Work request
Taking the line with "# ML-estimated atomic" as the first and the line with "Br2CrCs2O12S: 17.6, 1.63, 0.96, -1.00, 18.9" as the last, set down exactly every line in that range from the entries below, and no more.

Data shown
Estimates, from a fitted model

# ML-estimated atomic volume Ω [Å³]; ML-estimated nanoindentation hardness [gigapascals]; ML-estimated thermal conductivity κ [W/m·K]; ML-estimated enthalpy of formation [eV/atom]; ML-estimated bulk modulus [GPa]
CsSn0.88Ge0.12Br3: 38, 0.59, 0.461, -1.35, 17.1
Br2CrCs2O12S: 17.6, 1.63, 0.96, -1.00, 18.9
SrSnAu2S4: 24, 1.63, 0.72, -0.79, 29.8
HoSrPO: 21, 6.4, 2.86, -2.56, 85
GdSi2Ru: 17.5, 6.9, 11.6, -0.82, 129
TiBa2Se2ClO7F: 16.9, 2.60, 1.10, -2.41, 47.0
Mo4V2Si5: 13.7, 12.3, 9.5, -0.51, 218
CaCu2Ga2O6 (space group P21/c): 12.6, 5.8, 3.76, -1.93, 96
Na10EuGe12: 26, 2.09, 1.18, -0.25, 26.6
LiGe2Rh3O8F2: 10.9, 9.1, 4.26, -1.62, 132
NaZr2N3: 13.0, 10.7, 8.7, -1.58, 135
SiSbPd: 19.1, 6.0, 10.4, -0.35, 98
Cs2CrH2Br5O: 28, 1.02, 0.51, -1.44, 13.2
KHf2P3S12: 25, 2.09, 1.52, -0.96, 19.4
Li5SnP3: 17.3, 4.41, 3.87, -0.66, 39.8
Ce2ZnH2Cl2Br3: 24, 1.79, 1.25, -1.77, 30.7
Cd2H3BrO3: 13.1, 1.42, 2.14, -1.16, 37.9
Gd2Sn6Ge4Pt (space group R-3m, No. 166): 23, 2.81, 10.0, -0.47, 73
DySb6Au6 (space group P6/mmm): 23, 2.57, 10.2, -0.26, 84
Pr5Cu6In11: 22, 2.93, 20.8, -0.45, 72
MnGaIr (space group P63/mmc): 14.3, 4.94, 11.5, -0.41, 156
NdSn2Au2: 23, 2.23, 22.1, -0.61, 85
WSeBr4: 30, 1.01, 1.05, -0.52, 12.1
Ho2CuSi2W2O14 (space group P-1, No. 2): 12.1, 8.1, 2.73, -2.80, 122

Q: What does ML-r2SCAN give for Ge₂Po (#63)?
A: The average interband contribution to Im(ε) in the 800–2500 nm range is 17.1.

Q: What does ML-r2SCAN give for LaNi₄CuSb₂ (#166)?
A: The average interband contribution to Im(ε) in the 800–2500 nm range is 32.5.

Q: What does ML-r2SCAN give for NiRuPt₁₄ (#225)?
A: The average interband contribution to Im(ε) in the 800–2500 nm range is 74.6.

Q: What does ML-r2SCAN give for BaPt₆Ga₁₂ (#166)?
A: The average interband contribution to Im(ε) in the 800–2500 nm range is 42.8.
Estimates, from a fitted model

# ML-estimated highest zone-center phonon frequency [cm-1]; ML-estimated average atomic volume [Å^3]; ML-estimated Debye temperature [kelvins]; ML-estimated nanoindentation hardness [GPa]; ML-estimated bulk modulus K [GPa]
Hf$_6$Cs$_4$ClO$_2$F$_{27}$ | 788, 16.58, 214, 2.79, 35.5
GaAlNa$_2$O$_4$ | 784, 12.74, 501, 4.99, 82
Cs$_2$BPdN$_3$ | 1897, 21.9, 181, 2.89, 29.1
AgMn$_2$Na$_2$ | 260, 22.5, 220, 1.33, 30.8
CuF | 282, 13.38, 233, 1.28, 62
Y$_3$P$_2$ | 315, 24.3, 330, 4.78, 83
LaCr7O12 | 702, 10.12, 643, 18.8, 211
AgCrO4 | 916, 13.57, 271, 3.24, 44.7
Fe$_2$SrSb$_2$ [I4/mmm] | 229, 22.6, 211, 2.57, 53
W$_2$CaNa$_2$O$_8$ | 909, 14.04, 323, 3.69, 54
GaSb$_{0.88}$Bi$_{0.12}$ | 232, 28.8, 254, 3.70, 58
Hg$_{0.96}$Cd$_{0.04}$Te | 140, 33.6, 139, 0.334, 43.2
Mg2As0.65P1.35O7 | 1213, 11.06, 633, 7.0, 112
CrRbS$_7$P$_2$ | 623, 23.9, 220, 1.90, 19.1
V$_6$Ga$_3$CsO$_{20}$ | 1017, 14.49, 385, 6.2, 51
Rb$_2$Si$_2$Pd | 661, 30.8, 190, 2.38, 25.2
HoGaS3 | 390, 22.0, 277, 3.76, 62
Ga$_4$In$_9$Sb$_3$As$_4$P$_6$ | 335, 26.2, 274, 4.38, 66
Mn2As0.2P1.8Se5S | 535, 23.4, 200, 2.04, 33.0
Mo$_{0.3}$Pt$_{0.7}$ | 195, 14.95, 345, 3.96, 280
ZnV$_2$BaO$_7$ | 965, 14.03, 333, 4.49, 54
Rb7S | 155, 76.1, 70.5, 0.185, 3.52
CsNaPtC2 [P-3m1] | 1846, 24.2, 204, 2.95, 38.7
Ho$_{0.9}$Tb$_{0.1}$Br$_3$ | 216, 33.7, 144, 0.75, 19.4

Written response
# ML-estimated atomic volume Ω [Å³]; ML-estimated nanoindentation hardness [gigapascals]; ML-estimated thermal conductivity κ [W/m·K]; ML-estimated enthalpy of formation [eV/atom]; ML-estimated bulk modulus [GPa]
CsSn0.88Ge0.12Br3: 38, 0.59, 0.461, -1.35, 17.1
Br2CrCs2O12S: 17.6, 1.63, 0.96, -1.00, 18.9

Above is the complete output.